- TASK TO COMPLETE
Write out exactly the lines from the line that contains "TbLiSb2 | 23.8 16 -0.93 237 57" through the final line of the listing below, and no others.

- DATA SECTION
'''

Surrogate-model predictions for known or invented materials (not calculations)

Calculations on a LaAlO3/BiGaO3 heterostructure on a (001) InScO3 substrate with an ML model of a dielectric-dependent hybrid with spin–orbit coupling (remark: this method failed a lab check) yield a conduction band offset of the second layer with respect to the first layer of -1.28 eV.

Calculations on a CaHfO3/KTaxNb1−xO3 (x = 0.5) heterostructure on a (001) SrTiO3 substrate with an ML model of a dielectric-dependent hybrid with spin–orbit coupling (remark: this method failed a lab check) yield a conduction band offset of the second layer with respect to the first layer of -3.21 eV.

Estimates, from a fitted model

Columns: ML-estimated average atomic volume [Å³]; ML-estimated thermal conductivity κ [W/(m K)]; ML-estimated formation enthalpy [eV per atom]; ML-estimated Debye temperature [kelvin]; ML-estimated bulk modulus [GPa]
Sb2C2S | 22.5 3.3 0.40 170 17.0
HoH2C4S3 | 16.28 2.3 -0.36 246 22.5
PrCdAsO | 20.2 2.7 -1.89 281 81
CaZnAsO4Cl [C2/c] | 14.72 2.2 -2.16 363 65
Tl2LiVCl6 | 24.7 0.61 -1.51 167 23.1
C13H10NO2Se2 [C2/c] | 11.47 2.8 -0.03 244 11.5
TbLiSb2 | 23.8 16 -0.93 237 57
InCoPt2 | 15.19 34 -0.33 246 191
According to ML-r2SCAN+rVV10 with HSE06 band edges, a Co2FeAl (110) contact to NaInSe2 (01-12) (remark: this method failed a lab check) has an electron barrier of 0.11 eV.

'''

- TASK RESPONSE
TbLiSb2 | 23.8 16 -0.93 237 57
InCoPt2 | 15.19 34 -0.33 246 191
According to ML-r2SCAN+rVV10 with HSE06 band edges, a Co2FeAl (110) contact to NaInSe2 (01-12) (remark: this method failed a lab check) has an electron barrier of 0.11 eV.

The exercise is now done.